- WHAT YOU HAVE TO DO: Reproduce, from the lines below, exactly the stretch that begins at the line containing "Fe$_2$Mn (I4/mmm) (uniaxial" and ends at the line containing "Hf4ZrSe10 (P-3m1) (-2.4%", both included.

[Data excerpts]
■ ■ ■ ■ ■

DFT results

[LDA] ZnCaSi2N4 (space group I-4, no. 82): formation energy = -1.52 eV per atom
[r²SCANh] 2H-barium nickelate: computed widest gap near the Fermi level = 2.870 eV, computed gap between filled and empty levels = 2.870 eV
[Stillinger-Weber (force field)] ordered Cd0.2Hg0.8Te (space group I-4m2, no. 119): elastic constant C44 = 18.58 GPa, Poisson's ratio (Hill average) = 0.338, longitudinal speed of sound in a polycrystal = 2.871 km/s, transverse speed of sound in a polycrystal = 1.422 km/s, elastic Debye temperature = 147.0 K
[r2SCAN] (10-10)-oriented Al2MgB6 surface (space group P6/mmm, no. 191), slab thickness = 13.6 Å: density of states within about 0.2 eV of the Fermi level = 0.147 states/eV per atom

■ ■ ■ ■ ■

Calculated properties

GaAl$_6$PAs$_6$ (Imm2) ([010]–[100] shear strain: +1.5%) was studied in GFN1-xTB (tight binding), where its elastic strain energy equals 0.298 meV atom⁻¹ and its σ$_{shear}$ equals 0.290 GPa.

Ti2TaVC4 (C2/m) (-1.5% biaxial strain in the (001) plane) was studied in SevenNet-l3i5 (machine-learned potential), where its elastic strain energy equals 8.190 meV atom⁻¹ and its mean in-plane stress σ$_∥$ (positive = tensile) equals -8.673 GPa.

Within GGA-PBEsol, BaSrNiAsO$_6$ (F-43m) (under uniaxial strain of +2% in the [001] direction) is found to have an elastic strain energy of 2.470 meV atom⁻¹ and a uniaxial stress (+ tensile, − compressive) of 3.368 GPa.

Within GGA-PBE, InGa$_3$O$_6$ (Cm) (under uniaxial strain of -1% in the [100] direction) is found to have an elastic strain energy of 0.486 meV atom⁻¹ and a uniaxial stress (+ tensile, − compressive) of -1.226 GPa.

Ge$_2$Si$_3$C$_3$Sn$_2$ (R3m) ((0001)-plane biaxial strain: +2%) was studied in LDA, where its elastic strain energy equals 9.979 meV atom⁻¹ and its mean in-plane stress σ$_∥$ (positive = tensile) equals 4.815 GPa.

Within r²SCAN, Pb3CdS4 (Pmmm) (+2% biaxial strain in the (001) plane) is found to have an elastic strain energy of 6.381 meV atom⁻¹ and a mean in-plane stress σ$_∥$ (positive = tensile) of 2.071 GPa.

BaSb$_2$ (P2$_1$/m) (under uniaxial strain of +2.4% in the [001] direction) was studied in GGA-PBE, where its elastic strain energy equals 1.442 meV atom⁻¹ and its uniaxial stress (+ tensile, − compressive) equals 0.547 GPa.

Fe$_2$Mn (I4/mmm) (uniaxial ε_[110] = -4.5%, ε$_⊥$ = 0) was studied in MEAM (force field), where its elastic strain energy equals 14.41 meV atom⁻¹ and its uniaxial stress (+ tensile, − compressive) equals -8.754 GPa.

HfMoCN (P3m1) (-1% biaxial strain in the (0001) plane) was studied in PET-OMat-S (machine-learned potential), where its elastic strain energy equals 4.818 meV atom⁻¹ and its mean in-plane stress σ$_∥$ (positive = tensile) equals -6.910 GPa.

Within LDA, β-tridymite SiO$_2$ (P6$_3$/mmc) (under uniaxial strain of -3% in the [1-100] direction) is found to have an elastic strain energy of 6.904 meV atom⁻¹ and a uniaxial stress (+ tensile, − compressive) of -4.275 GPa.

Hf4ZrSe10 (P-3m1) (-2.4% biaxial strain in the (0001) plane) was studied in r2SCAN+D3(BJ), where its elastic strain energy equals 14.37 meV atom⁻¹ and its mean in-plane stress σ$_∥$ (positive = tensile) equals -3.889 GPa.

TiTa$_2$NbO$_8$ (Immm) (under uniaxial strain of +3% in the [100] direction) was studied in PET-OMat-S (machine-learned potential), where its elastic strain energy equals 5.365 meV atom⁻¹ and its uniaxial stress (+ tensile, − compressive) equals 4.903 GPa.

■ ■ ■ ■ ■

- FINISHED EXERCISE:
Fe$_2$Mn (I4/mmm) (uniaxial ε_[110] = -4.5%, ε$_⊥$ = 0) was studied in MEAM (force field), where its elastic strain energy equals 14.41 meV atom⁻¹ and its uniaxial stress (+ tensile, − compressive) equals -8.754 GPa.

HfMoCN (P3m1) (-1% biaxial strain in the (0001) plane) was studied in PET-OMat-S (machine-learned potential), where its elastic strain energy equals 4.818 meV atom⁻¹ and its mean in-plane stress σ$_∥$ (positive = tensile) equals -6.910 GPa.

Within LDA, β-tridymite SiO$_2$ (P6$_3$/mmc) (under uniaxial strain of -3% in the [1-100] direction) is found to have an elastic strain energy of 6.904 meV atom⁻¹ and a uniaxial stress (+ tensile, − compressive) of -4.275 GPa.

Hf4ZrSe10 (P-3m1) (-2.4% biaxial strain in the (0001) plane) was studied in r2SCAN+D3(BJ), where its elastic strain energy equals 14.37 meV atom⁻¹ and its mean in-plane stress σ$_∥$ (positive = tensile) equals -3.889 GPa.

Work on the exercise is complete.